**Directions for this task:**
Below is a listing. Set down exactly the lines from the one containing "[ML-r2SCAN+rVV10] tetragonal NbTe4" through the one containing "[ML-r2SCAN+rVV10] α-Tl (0001)/Cu3Au-type", both ends included, and leave out the rest.

**Study material:**
══════════
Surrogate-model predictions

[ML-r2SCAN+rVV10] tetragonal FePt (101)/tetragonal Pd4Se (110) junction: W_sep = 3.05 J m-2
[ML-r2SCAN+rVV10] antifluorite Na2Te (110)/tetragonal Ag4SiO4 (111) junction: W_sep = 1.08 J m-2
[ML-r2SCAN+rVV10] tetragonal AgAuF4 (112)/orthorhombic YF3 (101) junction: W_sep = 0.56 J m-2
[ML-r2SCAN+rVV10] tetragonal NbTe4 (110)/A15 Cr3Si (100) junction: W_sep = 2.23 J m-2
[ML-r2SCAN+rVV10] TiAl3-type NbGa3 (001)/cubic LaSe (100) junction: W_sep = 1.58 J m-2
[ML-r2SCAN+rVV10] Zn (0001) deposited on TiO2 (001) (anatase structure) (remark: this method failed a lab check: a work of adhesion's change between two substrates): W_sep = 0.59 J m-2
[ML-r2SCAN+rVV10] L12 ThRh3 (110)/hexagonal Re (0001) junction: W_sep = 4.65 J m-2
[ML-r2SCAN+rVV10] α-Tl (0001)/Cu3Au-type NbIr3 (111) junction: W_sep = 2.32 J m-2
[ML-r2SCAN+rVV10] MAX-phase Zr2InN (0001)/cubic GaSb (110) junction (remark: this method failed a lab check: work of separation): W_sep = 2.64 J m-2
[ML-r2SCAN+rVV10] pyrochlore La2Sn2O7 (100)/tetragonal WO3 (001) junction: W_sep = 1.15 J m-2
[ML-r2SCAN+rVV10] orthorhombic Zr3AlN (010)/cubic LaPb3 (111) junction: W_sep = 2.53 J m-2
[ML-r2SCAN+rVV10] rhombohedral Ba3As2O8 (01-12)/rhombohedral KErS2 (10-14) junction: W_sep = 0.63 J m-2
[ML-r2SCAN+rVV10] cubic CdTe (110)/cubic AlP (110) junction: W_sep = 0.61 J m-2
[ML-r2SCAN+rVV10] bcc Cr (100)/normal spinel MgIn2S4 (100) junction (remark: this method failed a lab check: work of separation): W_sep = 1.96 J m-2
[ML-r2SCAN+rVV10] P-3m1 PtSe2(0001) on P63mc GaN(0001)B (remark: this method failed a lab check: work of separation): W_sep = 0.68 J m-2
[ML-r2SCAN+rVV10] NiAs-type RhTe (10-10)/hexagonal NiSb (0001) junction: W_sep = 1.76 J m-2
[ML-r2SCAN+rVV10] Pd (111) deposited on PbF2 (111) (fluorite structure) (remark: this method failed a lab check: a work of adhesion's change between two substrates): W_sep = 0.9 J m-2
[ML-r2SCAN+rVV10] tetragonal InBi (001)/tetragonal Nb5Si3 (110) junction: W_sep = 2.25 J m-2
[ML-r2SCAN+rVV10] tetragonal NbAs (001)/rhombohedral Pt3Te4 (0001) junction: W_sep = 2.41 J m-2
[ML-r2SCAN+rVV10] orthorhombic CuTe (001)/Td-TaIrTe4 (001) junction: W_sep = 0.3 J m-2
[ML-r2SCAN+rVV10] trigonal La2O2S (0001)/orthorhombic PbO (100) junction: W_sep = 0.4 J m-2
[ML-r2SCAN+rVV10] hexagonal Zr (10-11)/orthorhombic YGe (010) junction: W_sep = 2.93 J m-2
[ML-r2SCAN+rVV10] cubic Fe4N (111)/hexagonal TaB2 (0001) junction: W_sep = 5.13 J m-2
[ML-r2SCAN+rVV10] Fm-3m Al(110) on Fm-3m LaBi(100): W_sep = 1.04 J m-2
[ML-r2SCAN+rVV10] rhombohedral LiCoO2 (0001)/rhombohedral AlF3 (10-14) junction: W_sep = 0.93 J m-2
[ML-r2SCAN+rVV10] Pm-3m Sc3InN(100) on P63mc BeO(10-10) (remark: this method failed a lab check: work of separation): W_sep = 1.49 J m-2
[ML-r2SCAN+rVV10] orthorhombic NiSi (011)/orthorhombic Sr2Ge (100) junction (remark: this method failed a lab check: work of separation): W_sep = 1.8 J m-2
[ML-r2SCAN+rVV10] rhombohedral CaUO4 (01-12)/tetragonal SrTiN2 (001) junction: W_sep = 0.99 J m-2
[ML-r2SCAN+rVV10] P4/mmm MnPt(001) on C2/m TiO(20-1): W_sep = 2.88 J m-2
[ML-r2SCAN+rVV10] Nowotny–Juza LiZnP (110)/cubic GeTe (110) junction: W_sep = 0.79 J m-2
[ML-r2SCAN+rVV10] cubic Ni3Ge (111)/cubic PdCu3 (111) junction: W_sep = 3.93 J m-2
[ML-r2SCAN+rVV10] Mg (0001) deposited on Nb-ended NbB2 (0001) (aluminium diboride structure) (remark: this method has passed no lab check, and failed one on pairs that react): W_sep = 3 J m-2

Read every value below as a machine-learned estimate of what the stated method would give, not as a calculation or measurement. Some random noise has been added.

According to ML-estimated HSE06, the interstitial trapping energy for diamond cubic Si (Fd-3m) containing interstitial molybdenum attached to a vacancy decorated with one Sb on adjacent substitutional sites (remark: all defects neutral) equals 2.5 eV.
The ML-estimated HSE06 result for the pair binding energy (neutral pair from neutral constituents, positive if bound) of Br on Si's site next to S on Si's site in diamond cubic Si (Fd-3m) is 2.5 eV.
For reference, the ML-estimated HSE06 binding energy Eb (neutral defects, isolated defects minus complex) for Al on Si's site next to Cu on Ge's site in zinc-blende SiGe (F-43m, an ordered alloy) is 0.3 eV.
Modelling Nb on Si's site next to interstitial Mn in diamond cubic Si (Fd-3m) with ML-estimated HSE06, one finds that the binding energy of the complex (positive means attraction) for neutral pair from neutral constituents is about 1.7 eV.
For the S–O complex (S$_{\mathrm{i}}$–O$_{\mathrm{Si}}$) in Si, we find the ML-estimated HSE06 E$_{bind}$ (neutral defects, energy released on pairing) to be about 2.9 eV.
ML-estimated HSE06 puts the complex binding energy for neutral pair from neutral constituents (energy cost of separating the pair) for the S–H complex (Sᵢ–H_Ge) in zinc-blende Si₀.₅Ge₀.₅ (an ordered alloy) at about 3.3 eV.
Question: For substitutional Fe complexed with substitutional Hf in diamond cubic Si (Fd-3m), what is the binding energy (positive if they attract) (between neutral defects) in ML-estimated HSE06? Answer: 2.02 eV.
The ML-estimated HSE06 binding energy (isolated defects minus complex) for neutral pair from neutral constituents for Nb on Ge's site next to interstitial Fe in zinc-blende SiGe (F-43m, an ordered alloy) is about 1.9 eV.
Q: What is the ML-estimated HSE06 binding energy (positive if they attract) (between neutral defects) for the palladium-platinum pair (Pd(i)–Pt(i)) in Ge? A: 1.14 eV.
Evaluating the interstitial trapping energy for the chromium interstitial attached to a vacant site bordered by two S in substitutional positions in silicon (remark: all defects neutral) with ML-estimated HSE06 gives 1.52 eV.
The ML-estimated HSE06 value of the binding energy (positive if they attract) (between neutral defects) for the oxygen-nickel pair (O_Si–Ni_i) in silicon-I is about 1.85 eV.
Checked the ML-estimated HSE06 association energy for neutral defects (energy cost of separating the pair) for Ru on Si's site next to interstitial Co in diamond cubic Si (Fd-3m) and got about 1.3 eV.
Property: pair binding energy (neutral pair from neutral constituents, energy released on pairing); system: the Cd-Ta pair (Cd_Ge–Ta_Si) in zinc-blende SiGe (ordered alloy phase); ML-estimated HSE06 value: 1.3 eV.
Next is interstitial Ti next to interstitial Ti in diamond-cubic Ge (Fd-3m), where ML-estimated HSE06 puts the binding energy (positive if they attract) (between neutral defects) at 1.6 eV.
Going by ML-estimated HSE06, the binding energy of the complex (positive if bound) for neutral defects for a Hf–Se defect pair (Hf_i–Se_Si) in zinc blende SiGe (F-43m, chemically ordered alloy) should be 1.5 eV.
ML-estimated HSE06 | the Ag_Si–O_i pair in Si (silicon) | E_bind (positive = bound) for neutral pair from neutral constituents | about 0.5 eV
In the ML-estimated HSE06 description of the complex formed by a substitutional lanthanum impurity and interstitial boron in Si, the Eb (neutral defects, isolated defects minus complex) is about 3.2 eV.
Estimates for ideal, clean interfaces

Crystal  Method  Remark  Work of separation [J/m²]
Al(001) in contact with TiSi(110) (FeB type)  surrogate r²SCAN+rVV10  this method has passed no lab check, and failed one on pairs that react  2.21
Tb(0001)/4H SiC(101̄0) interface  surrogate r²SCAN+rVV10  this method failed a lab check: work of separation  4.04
══════════
**Result of the exercise:**
[ML-r2SCAN+rVV10] tetragonal NbTe4 (110)/A15 Cr3Si (100) junction: W_sep = 2.23 J m-2
[ML-r2SCAN+rVV10] TiAl3-type NbGa3 (001)/cubic LaSe (100) junction: W_sep = 1.58 J m-2
[ML-r2SCAN+rVV10] Zn (0001) deposited on TiO2 (001) (anatase structure) (remark: this method failed a lab check: a work of adhesion's change between two substrates): W_sep = 0.59 J m-2
[ML-r2SCAN+rVV10] L12 ThRh3 (110)/hexagonal Re (0001) junction: W_sep = 4.65 J m-2
[ML-r2SCAN+rVV10] α-Tl (0001)/Cu3Au-type NbIr3 (111) junction: W_sep = 2.32 J m-2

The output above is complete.